:: How to complete this task ::
Two lines in the data below mark the range: the one with "ML-r2SCAN run on KLiAgSbS4" and the one with "ML-r2SCAN run on ScSi2O6". Return both, along with every line between them, exactly.

:: Stored items ::
| crystal | symmetry | case | method | remark | result |
|---|---|---|---|---|---|
| Pm-3m ScRh3(111) on R-3m MgAl2Se4(0001) | - | - | ML-r2SCAN+rVV10 with HSE06 band edges | this method failed a lab check | n-type SBH 0.20 eV |
| rubidium tin oxide Rb2SnO2 | P-1 | - | ML-r2SCAN+rVV10 | - | predicted energy band gap 1.83 eV |
| La4Si8AgPd6S | P-4m2 | - | ML-DFT (r2SCAN) | - | plasma frequency ω_p 3.99 eV |
| calcium metal | Im-3m | In as a dilute alloying solute | ML-DFT (r2SCAN) | - | ΔH_sol (elemental solute reference) -0.72 eV |
| C8H10O4 | P-1 | - | ML-DFT (r2SCAN) | - | static ε_r 4.07 |
| La6TiCuAg4 intermetallic | P4/mmm | - | ML-DFT (r2SCAN) | - | G-modulus 18.2 GPa |
| amorphous Si17.7La16.6Mg2.6O63 | - | - | ML-DFT (r2SCAN) | a learned potential made the glass | predicted E_g (with band tails) 4.52 eV |
| amorphous Si36.9Y6O5.7N51.4 | - | - | ML-r2SCAN with HSE06's shift | a learned potential made the glass; this method failed a lab check | predicted Tauc optical gap 4.28 eV |
| Ti2Sc2MgHfSb3 | I4/mmm | (001) surface | ML-DFT (r2SCAN) | - | electron work function 3.03 eV |
| ErAu2 on GaP(110) | - | - | ML-DFT (r2SCAN) | - | interface energy E_int 0.52 J/m² |
| barium ytterbium tantalum oxide Ba2YbTaO6 | P2_1/c | (010) surface, from the bulk band edges | ML-DFT (r2SCAN) | - | IP 5.65 eV |
| TaAu2 intermetallic | P4/nmm | - | ML-DFT (r2SCAN) | - | α_V/3 at 300 K 11.2 10⁻⁶/K |
| Lu2TaI4Cl3 | Immm | - | ML-HSE06+D3 | - | predicted energy band gap 1.45 eV |
| monolayer PdSe2 on Ag(111) | - | - | ML-r2SCAN+rVV10 | - | rigid work of separation 0.99 J/m² |
| Zr3Ti2Zn3 | Cmm2 | - | ML-DFT (r2SCAN) | - | ΔH_f -0.18 eV/atom |
| AsSbTeS2 | P2_13 | - | ML-r2SCAN+rVV10 | - | static ε_r 20.9 |
| InGaAs (In fraction 0.5625)–Al0.25Ga0.75As0.25Sb0.75 heterointerface, pseudomorphic on InP(001) | - | - | ML-HSE06 + SOC | this method failed a lab check | valence-band offset (first layer minus the second layer) -0.52 eV |
| MgS–AlAsP (P fraction 0.3125) heterointerface, pseudomorphic on GaAs0.75Sb0.25(001) | - | - | ML-HSE06 + SOC | this method failed a lab check | conduction-band offset (second layer minus the first layer) -0.45 eV |
| Ru(0001)/CeO2(110) interface | - | - | ML-r2SCAN+rVV10 with HSE06 band edges | - | n-type SBH 0.83 eV |
| PdZnSc3Br4F9 | P1 | - | ML-DFT (r2SCAN) | - | predicted energy band gap 1.36 eV |
| HfW3 intermetallic | Immm | - | ML-PBEsol + SOC | - | intrinsic resistivity at 300 K 10.3 μΩ-cm |
| calcium bismuth selenide CaBi2Se4 | R-3m | - | ML-DFT (r2SCAN) | - | predicted energy band gap 1.17 eV |
| ordered CdTe0.25Se0.75 | Pmm2 | (122) surface | ML-r2SCAN+rVV10 | - | surface formation energy 0.46 J/m² |
| Pd5SiBi | Cmcm | - | ML-DFT (LDA) | - | predicted energy band gap 0.00 eV |
| Rb2CuH2F2 | I4/mmm | - | ML-DFT (r2SCAN) | - | hole effective mass 1.19 m0 |
| amorphous Bi13.4Te11.9Al9.7Ge2.2O62.8 | - | - | ML-r2SCAN+rVV10 | a learned potential made the glass | E 54 GPa |
| niobium palladium phosphide NbPdP | P-62m | - | ML-DFT (r2SCAN) | - | ΔH_f -0.78 eV/atom |
| IrTlSc2RbF12 | P312 | - | ML-DFT (r2SCAN) | - | average electron effective mass 37 m0 |
| neodymium tin sulfide Nd2SnS5 | Pbam | - | ML-DFT (r2SCAN) | - | B_0 81 GPa |
| SrSeF6 | P2_1 | - | ML-hybrid DFT (HSE06) | - | predicted energy band gap 6.41 eV |
| copper cadmium barium telluride Cu2CdBaTe4 | I-42m | Cd/Cu site exchange, charge: 0 | ML-r2SCAN+rVV10 | - | formation energy of a close antisite pair 0.03 eV |
| amorphous Si78B12La10 oxynitride with 33% N | - | - | ML-DFT (r2SCAN) | a learned potential made the glass | static relative permittivity 7.10 |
- TaTe$_{3}$ [Cmcm, #63]: ML-DFT (r2SCAN) interband ε2 (0.5 eV) 21
- YPdMg$_{3}$ [P2$_{1}$/m, #11]: ML-DFT (r2SCAN) interband ε2 (0.5 eV) 90
- LaInSeP [R3m, #160]: ML-DFT (r2SCAN) interband ε2 (0.5 eV) 3.2
- MnGa$_{2}$IrRu$_{4}$C$_{2}$ [R3, #146]: ML-DFT (r2SCAN) interband ε2 (0.5 eV) 48
- MnZnAl [Imma]: ML-DFT (r2SCAN) interband ε2 (0.5 eV) 57
- Nb$_{3}$Y [P4/mmm, #123]: ML-DFT (r2SCAN) interband ε2 (0.5 eV) 86
- Y4MgIr3 [Pmmm]: ML-DFT (r2SCAN) interband ε2 (0.5 eV) 67
- LaAgTe [P4/nmm]: ML-r2SCAN+rVV10 interband ε2 (0.5 eV) 20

Values estimated by a neural network for known or invented materials (not calculations).

ML-r2SCAN and r2SCAN+rVV10 run on In20Ga4Bi6S45 [#225] finished: electronic permittivity = 8
ML-HSE06 run on Mg2RhF8 [C2/m] finished: electronic permittivity = 2.5
ML-r2SCAN run on KLiAgSbS4 [P31] finished: electronic permittivity by r2SCAN = 4.9
ML-r2SCAN+U and HSE06 run on Mn2(SO3)F2 [#62] finished: electronic permittivity = 2.7
ML-r2SCAN run on Al15Sn8SbO32 [P1] finished: electronic permittivity = 3.6
ML-r2SCAN run on ScSi2O6 [#2] finished: electronic permittivity = 2.8
ML-r2SCAN run on Pd2CoO6 [P42/mnm] finished: electronic permittivity by r2SCAN = 18
ML-r2SCAN run on TaNbO5 [#2] finished: electronic permittivity by r2SCAN = 5.1
ML-HSE06 run on CuTi2O2(PO4)2 [#14] finished: electronic permittivity = 3.5
ML-r2SCAN run on BaAg4Te3 [#123] finished: electronic permittivity by r2SCAN = 10
ML-HSE06 run on Pt3TiO8 [#166] finished: electronic permittivity = 6.0
ML-r2SCAN and HSE06 run on GdInFeBiO6 [#155] finished: electronic permittivity = 5.1
ML-HSE06 run on BaTeNF5 [#8] finished: electronic permittivity = 2.4
ML-HSE06 run on BaAg2F8 [#5] finished: electronic permittivity = 2.6
ML-HSE06 run on K7Mo3O13 [#36] finished: electronic permittivity = 2.5
ML-r2SCAN run on NaMgF3 [Pm-3m] finished: electronic permittivity = 1.9
ML-HSE06 run on B6As [R-3m] finished: electronic permittivity = 7.0
ML-HSE06 run on LaAlCrN4 [#11] finished: electronic permittivity = 6.1
ML-r2SCAN run on CsLuFe4Te6O20 [#12] finished: electronic permittivity by r2SCAN = 4.6
ML-HSE06 run on ScCrO4 [#35] finished: electronic permittivity = 5.1
ML-HSE06 run on Rb2MgSe2 [#17] finished: electronic permittivity = 3.6
ML-HSE06 run on DyPaO4 [#141] finished: electronic permittivity = 4.6
ML-r2SCAN run on Hf2N2O [#164] finished: electronic permittivity = 7.1
ML-HSE06 run on Dy2MgHfO6 [#14] finished: electronic permittivity = 3.8
ML-PBEsol+U, on the structure from r2SCAN+rVV10 run on LiCoS2 [#194] finished: electronic permittivity = 12
ML-r2SCAN run on Li3GaTe3 [#14] finished: electronic permittivity by r2SCAN = 5.4
ML-r2SCANh run on SbNbO5 [#9] finished: electronic permittivity = 4.3
ML-r2SCAN+U and HSE06 run on RaMn2(Sb2O7)2 [#1] finished: electronic permittivity = 3.8
ML-r2SCAN run on Cd3Ti2O7 [#36] finished: electronic permittivity by r2SCAN = 5.9
ML-HSE06 run on RbRhSeS [#160] finished: electronic permittivity = 8
ML-r2SCAN run on PdSiSe3 [#12] finished: electronic permittivity by r2SCAN = 7.8
ML-HSE06 run on La2B4O9 [#2] finished: electronic permittivity = 3.3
Q: What does ML-r2SCAN give for Pt2Si3 (space group P-3m1)?
A: The zero point energy is 40.6 meV/atom.

Task: estimate the ML-r2SCAN+U result for PbCdO2 (space group P63/mmc).
Answer: zero point energy 40.4 meV/atom

Q: What does ML-r2SCAN give for Ag2SrRuO6 (space group I4/m)?
A: The zero point energy is 55.6 meV/atom.

Task: estimate the ML-r2SCAN result for Zr4Ga2Bi3TeIrRh4 (space group P-1).
Answer: zero point energy 26.9 meV/atom

Task: estimate the ML-r2SCAN result for Sr3AmRu2O9 (space group P63/m).
Answer: zero point energy 54.9 meV/atom

Q: What does ML-r2SCAN give for TaVWO7 (space group C2)?
A: The zero point energy is 71.5 meV/atom.

Task: estimate the ML-r2SCAN result for NiTeO3 (space group P2_1).
Answer: zero point energy 62.2 meV/atom

Task: estimate the ML-r2SCAN result for ZnNaF6 (space group R-3).
Answer: zero point energy 45.2 meV/atom

Q: What does ML-r2SCAN+U give for Ag2Ni2Mo3O12 (space group P212121)?
A: The zero point energy is 65.1 meV/atom.

Q: What does ML-r2SCAN give for Ba2YTaSb4O14 (space group R-3)?
A: The zero point energy is 59.7 meV/atom.

Task: estimate the ML-r2SCAN result for La3Zn2Co4As3O3 (space group P3m1).
Answer: zero point energy 36.6 meV/atom

Q: What does ML-r2SCAN give for LaAuC (space group P6_3mc)?
A: The zero point energy is 41.7 meV/atom.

Crystal & Space group & System & Method & Result \\
\hline
V$_{3}$S (vanadium sulfide) & Pm$\bar{3}$n, No. 223 & (110) surface plane & ML-r²SCAN & DFT-r2SCAN OH adsorption energy -2.39 eV \\
HfRh$_{6}$SiP$_{3}$ & P$\bar{6}$, No. 174 & (10$\bar{1}$1) surface plane & an ML model of the study of adsorption in HSE06 (starting from r2SCAN's structures) & adsorption energy E$_{ads}$ of OH calculated with the HSE06 hybrid functional -1.26 eV \\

cubic Ti6ZnBi (space group Pm-3, #200) was studied in ML-PBEsol, where its E-modulus equals 138 GPa.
# Approximate values from a learned model for materials that may not exist (not first-principles results)

Ba2CaRh (Cmcm) by ML-r2SCAN+rVV10 → E$_{coh}$ 3.32 eV atom⁻¹
Cu$_{4}$O$_{2}$Si$_{4}$Y$_{3}$ (I4/mmm) by ML-r2SCAN → E$_{coh}$ 5.29 eV atom⁻¹
Ga$_{3}$In$_{2}$Ni$_{17}$Zn$_{3}$ (C2/m) by ML-r2SCAN → E$_{coh}$ 4.03 eV atom⁻¹
Hf2Si2SbAs (No. 99) by ML-r2SCAN → E$_{coh}$ 5.23 eV atom⁻¹
Ni$_{15}$Pd$_{2}$Sc$_{3}$V$_{10}$ (P1) by ML-r2SCAN → E$_{coh}$ 4.84 eV atom⁻¹
CNb$_{3}$Pd$_{2}$ (P4$_{1}$32) by ML-r2SCAN → E$_{coh}$ 6.34 eV atom⁻¹
B$_{31}$FeH$_{8}$N$_{35}$Na (C2) by ML-r2SCAN+rVV10 → E$_{coh}$ 6.28 eV atom⁻¹
GeK$_{2}$Pd$_{2}$Pt$_{8}$Zr (R$\bar{3}$m) by ML-r2SCAN+rVV10 → E$_{coh}$ 5.46 eV atom⁻¹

Output of a DFT surrogate for possibly hypothetical materials (not first-principles results)

1. Sc$_{2}$BC$_{2}$ (space group No. 139): ML-r2SCAN+rVV10 enthalpy of formation -0.73 eV atom⁻¹
2. film of Pnma dinickel silicide (101) on R-3m RbYS$_{2}$(10-14): ML-r2SCAN+rVV10 with HSE06 band edges (remark: this method failed a lab check) Φ$_{Bn}$ 1.02 eV
3. Fe (space group No. 229), Nb as a dilute alloying solute: ML-r2SCAN solution enthalpy referenced to the pure solute element 0.16 eV
4. Ag5MnSe4 (space group P-4), (100) surface: ML-r2SCAN WF 5.48 eV
5. P4/mbm Hf3Si2(110) on Pnma SrGd2O4(100): ML-r2SCAN+rVV10 with HSE06 band edges (remark: this method failed a lab check; 4f levels left out) Φ$_{Bn}$ 1.13 eV
6. Hg2WO4 (space group C2/c), (010) surface: ML-r2SCAN+U ionization potential 7.03 eV
7. NpCu$_{3}$RuAuBr$_{14}$ (space group No. 14): ML-r2SCAN+rVV10 effective mass of a hole (m*$_{h}$) 6.2 m0
8. Ti$_{5}$Ge$_{3}$/silicon(110) metal-semiconductor junction: ML-r2SCAN with HSE06 band edges (remark: this method failed a lab check) Φ$_{Bn}$ 0.35 eV
9. Ra$_{3}$YPtRuO$_{9}$ (space group No. 12): ML-r2SCAN conduction-band effective mass 2.8 m0
10. Sr2Ca2Sc2TaAsO12 (space group P-1): ML-r2SCAN orientation-averaged linear expansion coefficient α(300 K) 8.6 ppm/K
11. LiHfON (space group I41md), at 300 K: ML-r2SCAN+U phonon thermal conductivity of the isotopically pure crystal 9.3 W m⁻¹ K⁻¹
12. (NOF$_{2}$)(BF$_{4}$) (space group No. 5): ML-r2SCAN+rVV10 estimated bandgap 3.31 eV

# Estimates from a network trained on simulations (not simulated directly)

## SrLuTi2BiS5O4 in Pmm2
ML-r2SCAN results
high-frequency dielectric constant: 8.1

## MgZn4Se5 in R3m
ML-r2SCAN results
high-frequency dielectric constant ε_∞ (r2SCAN): 5.86

## BeMg2N2 in R-3m
ML-r2SCAN results
high-frequency dielectric constant ε_∞ (r2SCAN): 4.27

## In2ZnSe3O in P1
ML-HSE06 results
high-frequency dielectric constant: 6.08

## KCs2P3O9 in R3
ML-r2SCAN results
high-frequency dielectric constant ε_∞ (r2SCAN): 2.26

## ZnLi2F4 in P-1
ML-r2SCAN results
high-frequency dielectric constant: 2.01

## YTlTe2 in P6_3/mmc
ML-r2SCAN results
high-frequency dielectric constant: 8.7

## Zn2OSe in I-42d
ML-r2SCAN results
high-frequency dielectric constant: 6.09

## Rh3Al5MgCaO14 in P-1
ML-r2SCAN results
high-frequency dielectric constant: 4.41

## NbK2Si6O15 in P-1
ML-r2SCAN and HSE06 results
high-frequency dielectric constant: 2.49

## Zn2Hg2TeSe3 in C2
ML-HSEsol results
high-frequency dielectric constant: 8.3

## BaGeV2O8 in C2/m
ML-r2SCAN results
high-frequency dielectric constant: 3.54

Properties predicted by machine learning for known or invented materials (not calculations)

Within ML-DFT (r2SCAN), monoclinic K$_2$BiScTe$_4$ (No. 10) is found to have a C44 of 20 GPa.
Within ML-DFT (r2SCAN), Ti2Ga3Zn3 (Pmmm) is found to have an ε$_2$ at 633 nm of 21.
monoclinic Ti$_{12}$H$_{16}$FeAs$_2$O$_8$ (No. 12) was studied in ML-r2SCAN+rVV10, where its logarithmic volume derivative of the magnetic moment equals 1.9.
orthorhombic Ni$_3$S$_2$ (No. 42) was studied in ML-DFT (r2SCAN), where its transport spin polarization equals 19 %.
strontium hafnium oxide Sr₂HfO₄ (space group Pbam), T = 300 K; ML-r²SCAN; four phonon percent of heat carrying phonons scattering: 6.1
BOF (boron oxyfluoride) (space group Pnma), T = 300 K; ML-r²SCAN; four phonon percent of heat carrying phonons scattering: 32.0
LiHSO₃ (space group P2₁2₁2₁), T = 300 K; ML-r²SCAN; four phonon percent of heat carrying phonons scattering: 32.8
InCrB₂O₆ (space group R-3), T = 300 K; ML-r2SCAN+U; four phonon percent of heat carrying phonons scattering: 3.02
RaSrMgS3 (space group P21), at 300 K; ML-r2SCAN+rVV10; four phonon percent of heat carrying phonons scattering: 6.9
scandium zirconium tantalum nitride Sc₂ZrTaN₅ (space group Cmc2₁), T = 300 K; ML-r²SCAN; four phonon percent of heat carrying phonons scattering: 6.7
rubidium copper chromium sulfide Rb₂Cu₂CrS₄ (space group P4₂/mcm), T = 300 K; ML-r²SCAN; four phonon percent of heat carrying phonons scattering: 14.0
Li₃BO₃ (lithium orthoborate) (space group P2₁/c), T = 300 K; ML-r2SCAN+rVV10; four phonon percent of heat carrying phonons scattering: 8.3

# Learned estimates of DFT results for real and hypothetical materials (not calculations)

ML-DFT (r2SCAN) gives Al2 Fe1 Pt8 in Immm a rms Fermi velocity of 3.6 ×10⁵ m/s.
ML-DFT (r2SCAN) gives Zr2Ru5SnP2 in P4/mbm a rms Fermi velocity of 3.8 ×10⁵ m/s.
ML-DFT (r2SCAN) gives Cu1 In1 Ir3 in R3m a rms Fermi velocity of 4.9 ×10⁵ m/s.
ML-DFT (r2SCAN) gives Pd5AuSi in P4/mmm a rms Fermi velocity of 7.0 ×10⁵ m/s.
ML-DFT (r2SCAN) predicts that Cr1 Te1 Zr4 in C2/m has a rms Fermi velocity of 2.6 ×10⁵ m/s.
ML-DFT (r2SCAN) predicts that Ag2 Mg3 Rh1 Ta3 in P6₃/mmc has a rms Fermi velocity of 3.8 ×10⁵ m/s.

:: Result of this exercise ::
ML-r2SCAN run on KLiAgSbS4 [P31] finished: electronic permittivity by r2SCAN = 4.9
ML-r2SCAN+U and HSE06 run on Mn2(SO3)F2 [#62] finished: electronic permittivity = 2.7
ML-r2SCAN run on Al15Sn8SbO32 [P1] finished: electronic permittivity = 3.6
ML-r2SCAN run on ScSi2O6 [#2] finished: electronic permittivity = 2.8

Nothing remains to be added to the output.